● YOUR INSTRUCTIONS: Whenever a line of the listing contains the string "fold", return that line.

[Start of Attachment]

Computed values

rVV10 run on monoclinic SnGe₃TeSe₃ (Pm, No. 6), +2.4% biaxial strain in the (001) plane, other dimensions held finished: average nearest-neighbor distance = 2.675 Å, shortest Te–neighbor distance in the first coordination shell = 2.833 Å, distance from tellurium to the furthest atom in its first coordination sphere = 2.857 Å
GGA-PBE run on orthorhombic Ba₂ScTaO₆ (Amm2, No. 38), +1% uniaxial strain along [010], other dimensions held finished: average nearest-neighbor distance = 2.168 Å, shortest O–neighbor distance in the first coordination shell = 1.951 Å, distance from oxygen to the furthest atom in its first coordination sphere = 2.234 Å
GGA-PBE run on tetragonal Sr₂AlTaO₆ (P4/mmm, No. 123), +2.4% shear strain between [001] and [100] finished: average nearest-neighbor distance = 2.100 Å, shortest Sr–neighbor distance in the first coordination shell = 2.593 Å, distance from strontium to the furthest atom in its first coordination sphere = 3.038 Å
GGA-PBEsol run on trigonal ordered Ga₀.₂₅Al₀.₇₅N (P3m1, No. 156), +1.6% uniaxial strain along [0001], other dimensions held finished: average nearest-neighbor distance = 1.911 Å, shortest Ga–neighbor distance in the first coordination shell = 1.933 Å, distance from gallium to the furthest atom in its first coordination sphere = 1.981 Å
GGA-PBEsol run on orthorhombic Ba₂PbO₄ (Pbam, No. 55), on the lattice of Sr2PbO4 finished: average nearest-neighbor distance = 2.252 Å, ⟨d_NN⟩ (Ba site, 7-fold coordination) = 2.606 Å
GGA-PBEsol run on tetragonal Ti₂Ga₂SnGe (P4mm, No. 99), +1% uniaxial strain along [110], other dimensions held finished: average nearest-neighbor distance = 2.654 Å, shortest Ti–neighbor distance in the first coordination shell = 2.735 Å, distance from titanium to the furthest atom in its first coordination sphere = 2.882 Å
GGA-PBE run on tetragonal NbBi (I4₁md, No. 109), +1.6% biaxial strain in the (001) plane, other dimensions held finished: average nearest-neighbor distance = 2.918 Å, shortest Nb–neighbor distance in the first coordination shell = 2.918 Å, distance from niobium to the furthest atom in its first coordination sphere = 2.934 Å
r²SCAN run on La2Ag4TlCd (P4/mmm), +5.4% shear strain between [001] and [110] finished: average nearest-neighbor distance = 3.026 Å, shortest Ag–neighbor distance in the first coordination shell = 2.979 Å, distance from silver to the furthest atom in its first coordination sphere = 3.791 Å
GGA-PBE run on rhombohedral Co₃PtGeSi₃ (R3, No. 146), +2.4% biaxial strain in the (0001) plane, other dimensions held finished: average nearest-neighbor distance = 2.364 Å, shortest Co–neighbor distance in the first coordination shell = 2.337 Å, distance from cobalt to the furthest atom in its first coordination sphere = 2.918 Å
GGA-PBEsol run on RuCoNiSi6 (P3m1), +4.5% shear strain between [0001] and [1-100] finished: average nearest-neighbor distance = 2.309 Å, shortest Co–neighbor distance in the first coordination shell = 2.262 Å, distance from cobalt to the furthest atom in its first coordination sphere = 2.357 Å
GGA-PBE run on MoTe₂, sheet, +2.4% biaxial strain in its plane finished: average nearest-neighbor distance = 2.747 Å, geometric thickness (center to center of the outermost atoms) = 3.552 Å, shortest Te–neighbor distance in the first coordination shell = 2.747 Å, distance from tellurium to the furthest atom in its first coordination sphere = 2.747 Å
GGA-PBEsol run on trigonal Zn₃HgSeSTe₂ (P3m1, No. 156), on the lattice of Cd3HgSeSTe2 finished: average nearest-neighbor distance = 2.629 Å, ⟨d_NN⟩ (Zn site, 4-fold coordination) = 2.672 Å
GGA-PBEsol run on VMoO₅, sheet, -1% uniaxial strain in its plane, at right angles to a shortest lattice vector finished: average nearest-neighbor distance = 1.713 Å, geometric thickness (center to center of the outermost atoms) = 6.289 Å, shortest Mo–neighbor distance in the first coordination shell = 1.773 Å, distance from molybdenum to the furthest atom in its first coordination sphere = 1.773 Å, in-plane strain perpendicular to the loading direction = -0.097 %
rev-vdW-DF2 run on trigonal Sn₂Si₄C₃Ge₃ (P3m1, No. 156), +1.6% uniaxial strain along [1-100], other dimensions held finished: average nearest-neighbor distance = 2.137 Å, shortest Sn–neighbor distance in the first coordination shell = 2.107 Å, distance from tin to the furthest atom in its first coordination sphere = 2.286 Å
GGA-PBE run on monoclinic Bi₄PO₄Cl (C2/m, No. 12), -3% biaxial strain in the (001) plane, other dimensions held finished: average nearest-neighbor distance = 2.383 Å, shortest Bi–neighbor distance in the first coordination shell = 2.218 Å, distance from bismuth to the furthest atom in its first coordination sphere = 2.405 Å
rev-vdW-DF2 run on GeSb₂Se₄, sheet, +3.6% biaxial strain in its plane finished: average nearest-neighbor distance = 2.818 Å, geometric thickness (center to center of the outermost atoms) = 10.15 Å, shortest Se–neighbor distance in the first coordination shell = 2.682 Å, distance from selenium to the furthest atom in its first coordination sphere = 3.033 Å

[End of Attachment]

● TASK RESULT:
GGA-PBEsol run on orthorhombic Ba₂PbO₄ (Pbam, No. 55), on the lattice of Sr2PbO4 finished: average nearest-neighbor distance = 2.252 Å, ⟨d_NN⟩ (Ba site, 7-fold coordination) = 2.606 Å
GGA-PBEsol run on trigonal Zn₃HgSeSTe₂ (P3m1, No. 156), on the lattice of Cd3HgSeSTe2 finished: average nearest-neighbor distance = 2.629 Å, ⟨d_NN⟩ (Zn site, 4-fold coordination) = 2.672 Å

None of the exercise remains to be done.